TASK TO CARRY OUT:
Report the tally of lines featuring the word "around" in the entries below, without anything else.

##### RECORDS PROVIDED

These calculated values have been blurred a little, so none is exact

monoclinic HfO2 [P21/c], Ba on Hf's site next to interstitial Cu; approximate hybrid DFT (HSE06); transition level above valence band (0/-1) 3.14 eV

Estimates for ideal, clean interfaces

[ML-r²SCAN+rVV10] Ta₂N(10-10) [P-31m]/Tm₂O₂S(01-11) [P-3m1] interface (remark: this method failed a lab check: work of separation): work per unit area to separate the interface into two free surfaces = 2.36 J/m²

Approximate values: calculated results with some random noise added.

With approximate DFT (r2SCAN), the (0/−3) transition level above the valence band for the carbon–fluorine complex (CAl–FO) in alpha-Al2O3 (R-3c, no. 167) (remark: C_Al–F_O(-3) has rearranged away from the named sites; C_Al–F_O can rearrange into a lower defect) is 4.7 eV.
Approximate PBE0 (−1/−2) double acceptor level above the valence band for the oxygen–vacancy complex (ON–VN) in beta-Si3N4 (remark: O_N–v_N(-2) has rearranged away from the named sites): 4.45 eV.
As for the niobium–sulfur complex (NbHf–SO) in monoclinic HfO2 (remark: Nb_Hf–S_O(+7) may not be converged; a level of Nb_Hf–S_O may be missing), the (+7/+5) transition level above the valence band with approximate DFT (r2SCAN) comes out at 0.09 eV.
For a system consisting of the magnesium–vacancy complex (MgB–VB) in c-BN (remark: Mg_B–v_B(+1) can rearrange into a lower defect; the host may rearrange around Mg_B–v_B(+1); Mg_B–v_B(0) can rearrange into a lower defect; Mg_B–v_B can rearrange into a lower defect), the approximate hybrid DFT (HSE06) (+1/0) donor level above the valence band is about 0.47 eV.
With the approximate hybrid DFT (HSE06) functional, the (0/−1) acceptor level above the valence band for the platinum–tellurium complex (PtSi–TeSi) in Si (remark: at or just beyond a band edge in HSE06) works out to about 1.29 eV.
When the nitrogen–zinc complex (NO–ZnGa) in beta-Ga2O3 (C2/m, no. 12) (remark: N_O–Zn_Ga(+6) is lower with its parts further apart; N_O–Zn_Ga(+6) may not be converged; the host may rearrange around N_O–Zn_Ga(+4)) is treated with approximate PBE0, the (+6/+4) transition level above the valence band is about 0.87 eV.
At the approximate DFT (r2SCAN) level, the (+4/+3) transition level above the valence band for the sulfur–vacancy complex (SC–VC) in 4H-SiC (remark: S_C–v_C(+4) may not be converged) is about 0.2 eV.
When the magnesium–nitrogen complex (MgAl–NO) in theta-Al2O3 is treated with approximate hybrid DFT (HSE06), the (+2/+1) double donor level above the valence band is about 0.62 eV.
In approximate DFT (r2SCAN), the (−1/−2) double acceptor level above the valence band associated with the vacancy–hydrogen complex (Vac_Al–H_i) in AlN is 1.56 eV.
Based on approximate DFT (r2SCAN), the (+1/0) donor level above the valence band for the boron–nitrogen complex (BC–NC) in zinc-blende SiC is estimated at 0.2 eV.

##########

WRITTEN RESPONSE:
2